→ EXERCISE:
If a line of the records contains the string "vinyl", copy it out.

→ RECORDS FOR THIS EXERCISE:

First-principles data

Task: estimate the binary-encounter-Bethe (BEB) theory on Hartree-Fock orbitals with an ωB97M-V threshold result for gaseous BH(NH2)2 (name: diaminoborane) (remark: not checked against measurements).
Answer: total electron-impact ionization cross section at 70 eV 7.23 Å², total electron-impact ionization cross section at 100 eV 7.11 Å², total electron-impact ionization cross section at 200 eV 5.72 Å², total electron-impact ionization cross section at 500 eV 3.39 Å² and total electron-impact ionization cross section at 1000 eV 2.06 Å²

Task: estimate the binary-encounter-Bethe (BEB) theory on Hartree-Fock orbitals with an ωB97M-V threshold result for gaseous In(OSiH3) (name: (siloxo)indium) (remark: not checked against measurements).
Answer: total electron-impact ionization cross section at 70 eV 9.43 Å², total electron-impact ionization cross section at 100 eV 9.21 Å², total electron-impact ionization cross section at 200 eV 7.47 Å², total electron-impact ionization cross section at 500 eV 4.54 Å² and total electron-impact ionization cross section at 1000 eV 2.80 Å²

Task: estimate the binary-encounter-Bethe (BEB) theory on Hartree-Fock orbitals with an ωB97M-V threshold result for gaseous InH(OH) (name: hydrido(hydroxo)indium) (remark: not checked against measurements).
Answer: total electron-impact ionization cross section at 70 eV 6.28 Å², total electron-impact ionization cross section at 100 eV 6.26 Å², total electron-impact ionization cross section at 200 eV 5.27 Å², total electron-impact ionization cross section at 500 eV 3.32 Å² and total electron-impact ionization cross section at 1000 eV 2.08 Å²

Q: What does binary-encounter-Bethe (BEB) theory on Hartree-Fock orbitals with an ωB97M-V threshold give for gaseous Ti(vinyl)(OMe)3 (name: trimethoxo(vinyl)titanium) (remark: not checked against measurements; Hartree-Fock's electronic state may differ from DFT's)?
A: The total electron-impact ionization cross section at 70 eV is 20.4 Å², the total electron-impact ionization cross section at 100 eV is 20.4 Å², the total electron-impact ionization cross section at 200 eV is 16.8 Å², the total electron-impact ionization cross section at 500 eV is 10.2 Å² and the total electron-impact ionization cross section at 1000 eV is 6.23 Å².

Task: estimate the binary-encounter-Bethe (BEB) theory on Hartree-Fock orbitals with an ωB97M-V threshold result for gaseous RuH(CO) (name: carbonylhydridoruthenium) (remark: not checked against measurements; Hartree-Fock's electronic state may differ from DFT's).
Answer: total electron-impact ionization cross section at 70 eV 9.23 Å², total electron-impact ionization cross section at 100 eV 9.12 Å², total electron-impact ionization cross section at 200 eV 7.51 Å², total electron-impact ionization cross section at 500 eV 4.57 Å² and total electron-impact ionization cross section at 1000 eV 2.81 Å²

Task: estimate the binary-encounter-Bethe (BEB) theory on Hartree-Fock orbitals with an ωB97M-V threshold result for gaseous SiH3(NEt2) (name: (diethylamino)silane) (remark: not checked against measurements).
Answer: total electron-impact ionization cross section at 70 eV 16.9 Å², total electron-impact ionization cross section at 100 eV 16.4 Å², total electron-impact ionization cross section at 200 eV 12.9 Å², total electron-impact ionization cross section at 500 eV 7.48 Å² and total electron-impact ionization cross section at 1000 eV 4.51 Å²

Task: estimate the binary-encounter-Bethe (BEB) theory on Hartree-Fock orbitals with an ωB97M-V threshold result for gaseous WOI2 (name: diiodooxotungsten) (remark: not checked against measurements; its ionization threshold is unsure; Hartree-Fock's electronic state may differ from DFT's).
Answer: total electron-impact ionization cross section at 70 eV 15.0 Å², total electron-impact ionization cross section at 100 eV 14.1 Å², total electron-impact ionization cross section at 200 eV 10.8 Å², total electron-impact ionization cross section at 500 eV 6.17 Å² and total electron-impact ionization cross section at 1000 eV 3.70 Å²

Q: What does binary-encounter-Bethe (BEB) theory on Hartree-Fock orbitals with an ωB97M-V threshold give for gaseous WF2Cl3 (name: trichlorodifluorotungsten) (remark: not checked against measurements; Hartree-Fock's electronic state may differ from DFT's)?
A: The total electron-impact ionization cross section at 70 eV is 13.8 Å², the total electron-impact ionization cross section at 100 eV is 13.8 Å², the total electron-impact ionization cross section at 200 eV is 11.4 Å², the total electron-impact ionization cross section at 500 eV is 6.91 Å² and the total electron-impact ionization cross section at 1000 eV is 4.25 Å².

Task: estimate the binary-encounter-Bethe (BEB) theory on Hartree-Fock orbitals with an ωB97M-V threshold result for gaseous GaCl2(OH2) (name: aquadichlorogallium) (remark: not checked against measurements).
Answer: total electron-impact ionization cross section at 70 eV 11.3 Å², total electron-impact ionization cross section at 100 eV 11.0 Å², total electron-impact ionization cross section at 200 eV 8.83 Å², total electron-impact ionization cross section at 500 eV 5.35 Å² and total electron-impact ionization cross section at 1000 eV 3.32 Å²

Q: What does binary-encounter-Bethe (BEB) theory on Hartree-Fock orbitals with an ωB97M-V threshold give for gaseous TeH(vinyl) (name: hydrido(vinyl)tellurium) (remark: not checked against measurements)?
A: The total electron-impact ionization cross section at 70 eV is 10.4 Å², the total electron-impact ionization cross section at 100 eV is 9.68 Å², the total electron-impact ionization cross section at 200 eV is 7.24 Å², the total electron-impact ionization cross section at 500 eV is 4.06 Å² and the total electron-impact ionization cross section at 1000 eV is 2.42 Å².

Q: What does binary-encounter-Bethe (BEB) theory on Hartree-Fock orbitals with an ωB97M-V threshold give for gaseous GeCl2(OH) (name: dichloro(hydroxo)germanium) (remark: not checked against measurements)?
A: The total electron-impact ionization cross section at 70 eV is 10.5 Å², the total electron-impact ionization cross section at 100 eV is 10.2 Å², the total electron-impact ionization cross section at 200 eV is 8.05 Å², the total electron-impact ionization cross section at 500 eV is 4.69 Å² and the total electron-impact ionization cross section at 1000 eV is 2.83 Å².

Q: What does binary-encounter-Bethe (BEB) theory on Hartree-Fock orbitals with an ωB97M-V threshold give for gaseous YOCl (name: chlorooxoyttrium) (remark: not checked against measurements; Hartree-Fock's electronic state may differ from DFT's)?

→ OUTPUT BELOW:
Q: What does binary-encounter-Bethe (BEB) theory on Hartree-Fock orbitals with an ωB97M-V threshold give for gaseous Ti(vinyl)(OMe)3 (name: trimethoxo(vinyl)titanium) (remark: not checked against measurements; Hartree-Fock's electronic state may differ from DFT's)?
Q: What does binary-encounter-Bethe (BEB) theory on Hartree-Fock orbitals with an ωB97M-V threshold give for gaseous TeH(vinyl) (name: hydrido(vinyl)tellurium) (remark: not checked against measurements)?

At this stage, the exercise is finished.